§ **Requirement**
Please copy every line of the records below that holds the word "site".
(Available records begins)
Q: What does r2SCAN+rVV10 give for an inhibitor layer of butylsilane (bound by SiH3(nBu) → SiC4H11* + ½ H2) on bare Cu(111) (1.48 nm² cell, 0.7 molecules per nm²)?
A: The work function is 4.38 eV.

Q: What does rev-vdW-DF2 give for S_Al in RhAl(110) (Al/Rh-terminated, site depth 2.2 Å) (remark: this method missed its lab check on pure metals)?
A: The substitution energy (S taken from gaseous H2S minus H2, Al returned to solid Al) is 2.88 eV and the segregation energy (from the like site 4.3 Å deep, negative if this site is favored) is -0.78 eV.

Q: What does LAK on r2SCAN geometries give for an O atom (bonded to 3 In and 1 Zn; 2.44 Å from the defect) at an O vacancy (charge 0; the missing O was bonded to 3 In and 1 Ga; nearest metals In at 1.6 Å, In at 2.2 Å, In at 2.5 Å, Ga at 2.6 Å and Zn at 3.4 Å) in amorphous InGaZnO4 of low density (4.75 g/cm³) (remark: such values missed their lab check; a learned potential made the glass; the sign means little, as η is near 1)?
A: The quadrupole coupling C_Q of ¹⁷O is 1.34 MHz.

Q: What does ωB97X-D3(BJ) give for gaseous GeHI (name: iodogermylene)?
A: The harmonic wavenumber (mode 1 of 3 in ascending order) is 260 cm-1, the harmonic wavenumber (mode 2 of 3 in ascending order) is 699 cm-1 and the harmonic wavenumber (mode 3 of 3 in ascending order) is 1966 cm-1.

Task: estimate the ωB97M-V//ωB97X-D3(BJ) result for the gas-phase dissociation FeCpH(CO)2⁺ → FeCpH(CO) + CO⁺ (remark: not checked against measurements; the double hybrid and the other functionals disagree).
Answer: dissociation energy at 0 K 8.31 eV

Task: estimate the r2SCAN-D4//ωB97X-D3(BJ) result for the gas-phase dissociative ionization e⁻ + Si(NMe2)2 → Si(NMe2) + NMe2⁺ + 2 e⁻ (remark: not checked against measurements; a ground state's spin is unsure; the ion is taken intact, though it has a lower isomer).
Answer: thermochemical threshold energy at 0 K 11.87 eV

Task: estimate the optB88-vdW//rev-vdW-DF2 result for Rh(c-CH2CH2CHCHCH2CHCHCH)* → Rh* + c-CH2CH2CHCHCH2CHCHCH* on Rh(211) (remark: the same calculation in rev-vdW-DF2 missed its lab check; the barrier may be too low, as DFT didn't follow the whole path; DFT didn't follow the whole path).
Answer: activation barrier from the adsorbed reactant 0.77 eV

Q: What does r2SCAN+rVV10 give for atomic F adsorbed on Si(100)-(2×1), with one OH and one H on each dimer, and every OH on the same side of the row (coverage 0.85 per nm²) (remark: a bond of the surface opens)?
A: The shortest bond from adsorbate F to surface Si is 1.62 Å.

Task: estimate the r²SCAN result for the O-H pair (O_{N}–H_{i}) in AlN (aluminium nitride) (charge state 0) (remark: such values missed their lab check, which had only other elements).
Answer: initial-state Al 2p binding-energy shift from the perfect crystal (mean over 2 atoms 1.5 Å from the defect's centre) 0.46 eV, initial-state Al 2p binding-energy shift from the perfect crystal (mean over 2 atoms 2.6 Å from the defect's centre) 0.47 eV, initial-state Al 2p binding-energy shift from the perfect crystal (one atom 2.7 Å from the defect's centre, the lower in value of 2 sorts there) -0.04 eV, initial-state Al 2p binding-energy shift from the perfect crystal (one atom 2.7 Å from the defect's centre, the higher in value of 2 sorts there) 0.03 eV, initial-state Al 2p binding-energy shift from the perfect crystal (mean over 2 atoms 3.6 Å from the defect's centre) -0.01 eV and initial-state Al 2p binding-energy shift from the perfect crystal (one atom 4.2 Å from the defect's centre) -0.18 eV

Q: What does LC-ωPBE-D3(BJ)/SMD//B3LYP-D4 with no outer waters give for the solution equilibrium [Ru(H2O)6]^3+ + C2H3O3^- <=> [Ru(C2H3O3)(H2O)4]^2+ + 2 H2O with water as the solvent (ligand, in any protonation state: glycolate) (remark: the same calculation in ωB97M-V/SMD missed its lab check; the method's mean absolute error on like measurements is 8.8 log units)?
A: The log10 of the binding constant at 25 °C is 14.3.

Q: What does r2SCAN-D4/SMD//B3LYP-D4 give for the aqueous cleavage of the B-O bond of B(OH)2-OSi(OH)3 (a cluster model of borosilicate glass) by HF with acetic acid (3 extra explicit H2O, [preassociated etchant] = 1 M, associative mechanism) (remark: this method missed its lab check)?
A: The Gibbs energy barrier at 25 °C (largest rise from the reactants or any minimum reached first) is 31.8 kJ/mol and the log10 of the Eyring rate per bond in s⁻¹ (25 °C, 1 mol/L of preassociated etchant) is 7.2.

Q: What does LDA on r2SCAN+rVV10 geometries give for a Pca2_1 Hf0.5Zr0.5O2 (111) slab in vacuum (4 cation layers) (spontaneous polarization along c, Hf/Zr/Hf/Zr plane sequence, 1 OH⁻/45 Å² added to the + face, 1 H⁺/45 Å² to the − face) (remark: not checked against measurements; sensitive to the arrangement of H)?
A: The vacuum level at the polarization's positive face minus that at its negative face is 0.43 eV.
(Available records ends)
§ **Task answer**
Q: What does rev-vdW-DF2 give for S_Al in RhAl(110) (Al/Rh-terminated, site depth 2.2 Å) (remark: this method missed its lab check on pure metals)?
A: The substitution energy (S taken from gaseous H2S minus H2, Al returned to solid Al) is 2.88 eV and the segregation energy (from the like site 4.3 Å deep, negative if this site is favored) is -0.78 eV.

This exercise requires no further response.